WHAT TO WORK ON — All that should be output is the block of lines below from the line with "Q: What does ML-DFT-r2SCAN give for amorphous" to the line with "a-Si₀.₆₈Al₀.₃₂O₁.₀₆N₀.₅₂ by ML-r²SCAN+rVV10", both included, exactly as written.

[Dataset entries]

^^^^^^^^

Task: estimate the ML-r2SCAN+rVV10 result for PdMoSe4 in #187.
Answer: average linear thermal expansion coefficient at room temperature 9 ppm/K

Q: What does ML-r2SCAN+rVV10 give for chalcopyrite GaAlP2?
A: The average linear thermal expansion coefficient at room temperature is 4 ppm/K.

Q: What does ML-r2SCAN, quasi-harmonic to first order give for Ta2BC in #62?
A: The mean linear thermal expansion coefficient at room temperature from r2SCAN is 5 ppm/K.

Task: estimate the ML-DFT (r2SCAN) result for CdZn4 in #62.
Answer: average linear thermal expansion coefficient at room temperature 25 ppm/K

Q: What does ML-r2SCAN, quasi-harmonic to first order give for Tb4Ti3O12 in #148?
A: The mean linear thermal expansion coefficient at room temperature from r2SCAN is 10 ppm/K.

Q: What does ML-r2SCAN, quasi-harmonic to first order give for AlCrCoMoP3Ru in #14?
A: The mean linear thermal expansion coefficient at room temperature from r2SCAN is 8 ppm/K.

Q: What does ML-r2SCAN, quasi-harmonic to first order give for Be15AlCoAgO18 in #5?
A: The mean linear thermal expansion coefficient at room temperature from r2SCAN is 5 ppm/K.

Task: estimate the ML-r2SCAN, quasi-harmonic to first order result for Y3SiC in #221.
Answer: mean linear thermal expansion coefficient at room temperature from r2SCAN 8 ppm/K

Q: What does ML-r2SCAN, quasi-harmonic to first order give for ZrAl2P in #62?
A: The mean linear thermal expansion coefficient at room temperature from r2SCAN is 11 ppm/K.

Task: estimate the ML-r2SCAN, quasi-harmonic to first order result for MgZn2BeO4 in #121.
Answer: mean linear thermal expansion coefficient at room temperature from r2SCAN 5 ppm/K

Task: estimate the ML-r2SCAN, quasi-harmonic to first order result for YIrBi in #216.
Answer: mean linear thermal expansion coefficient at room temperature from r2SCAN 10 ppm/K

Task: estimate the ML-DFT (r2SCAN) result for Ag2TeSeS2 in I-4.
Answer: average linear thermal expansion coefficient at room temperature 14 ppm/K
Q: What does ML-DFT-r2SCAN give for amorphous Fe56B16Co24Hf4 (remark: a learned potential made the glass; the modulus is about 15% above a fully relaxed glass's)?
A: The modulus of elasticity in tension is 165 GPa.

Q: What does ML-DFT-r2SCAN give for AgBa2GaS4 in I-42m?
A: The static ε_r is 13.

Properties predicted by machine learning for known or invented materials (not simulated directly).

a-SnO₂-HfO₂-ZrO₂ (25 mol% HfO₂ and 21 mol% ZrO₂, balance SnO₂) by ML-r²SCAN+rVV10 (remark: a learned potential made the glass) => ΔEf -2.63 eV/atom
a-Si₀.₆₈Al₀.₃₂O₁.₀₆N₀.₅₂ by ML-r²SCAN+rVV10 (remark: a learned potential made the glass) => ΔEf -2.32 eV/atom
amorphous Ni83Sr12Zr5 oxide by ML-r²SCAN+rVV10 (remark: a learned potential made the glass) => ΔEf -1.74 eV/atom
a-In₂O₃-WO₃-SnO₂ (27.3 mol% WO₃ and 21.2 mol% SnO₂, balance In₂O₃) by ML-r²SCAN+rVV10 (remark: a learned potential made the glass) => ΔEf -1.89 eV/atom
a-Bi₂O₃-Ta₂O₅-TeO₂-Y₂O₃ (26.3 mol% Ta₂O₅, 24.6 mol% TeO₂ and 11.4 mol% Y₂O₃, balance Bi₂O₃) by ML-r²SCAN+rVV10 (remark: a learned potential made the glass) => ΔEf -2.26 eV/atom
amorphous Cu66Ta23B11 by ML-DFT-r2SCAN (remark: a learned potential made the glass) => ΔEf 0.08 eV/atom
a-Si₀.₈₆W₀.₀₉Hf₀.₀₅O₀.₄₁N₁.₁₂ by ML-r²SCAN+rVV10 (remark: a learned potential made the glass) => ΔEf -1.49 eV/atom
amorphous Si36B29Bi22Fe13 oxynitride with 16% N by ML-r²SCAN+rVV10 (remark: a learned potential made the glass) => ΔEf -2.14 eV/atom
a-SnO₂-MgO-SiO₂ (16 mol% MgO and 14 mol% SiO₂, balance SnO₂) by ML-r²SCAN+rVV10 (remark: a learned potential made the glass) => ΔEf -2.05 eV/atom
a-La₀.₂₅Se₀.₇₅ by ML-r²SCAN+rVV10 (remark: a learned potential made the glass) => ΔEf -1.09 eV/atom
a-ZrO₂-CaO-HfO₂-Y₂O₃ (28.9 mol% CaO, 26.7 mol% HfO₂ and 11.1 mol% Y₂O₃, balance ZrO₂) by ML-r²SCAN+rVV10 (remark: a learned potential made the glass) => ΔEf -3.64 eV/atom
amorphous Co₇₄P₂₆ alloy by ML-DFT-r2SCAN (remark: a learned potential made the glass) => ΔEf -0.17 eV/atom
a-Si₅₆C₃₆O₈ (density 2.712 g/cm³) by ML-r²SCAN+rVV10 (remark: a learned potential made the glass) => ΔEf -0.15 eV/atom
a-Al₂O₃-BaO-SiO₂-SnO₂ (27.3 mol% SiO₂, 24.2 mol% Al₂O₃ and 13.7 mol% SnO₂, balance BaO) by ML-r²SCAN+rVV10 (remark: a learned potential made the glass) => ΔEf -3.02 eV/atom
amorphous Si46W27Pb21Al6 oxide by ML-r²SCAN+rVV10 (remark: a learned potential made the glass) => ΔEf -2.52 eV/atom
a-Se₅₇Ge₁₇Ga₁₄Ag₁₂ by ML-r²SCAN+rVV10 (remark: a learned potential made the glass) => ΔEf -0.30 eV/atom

^^^^^^^^

TASK ANSWER —
Q: What does ML-DFT-r2SCAN give for amorphous Fe56B16Co24Hf4 (remark: a learned potential made the glass; the modulus is about 15% above a fully relaxed glass's)?
A: The modulus of elasticity in tension is 165 GPa.

Q: What does ML-DFT-r2SCAN give for AgBa2GaS4 in I-42m?
A: The static ε_r is 13.

Properties predicted by machine learning for known or invented materials (not simulated directly).

a-SnO₂-HfO₂-ZrO₂ (25 mol% HfO₂ and 21 mol% ZrO₂, balance SnO₂) by ML-r²SCAN+rVV10 (remark: a learned potential made the glass) => ΔEf -2.63 eV/atom
a-Si₀.₆₈Al₀.₃₂O₁.₀₆N₀.₅₂ by ML-r²SCAN+rVV10 (remark: a learned potential made the glass) => ΔEf -2.32 eV/atom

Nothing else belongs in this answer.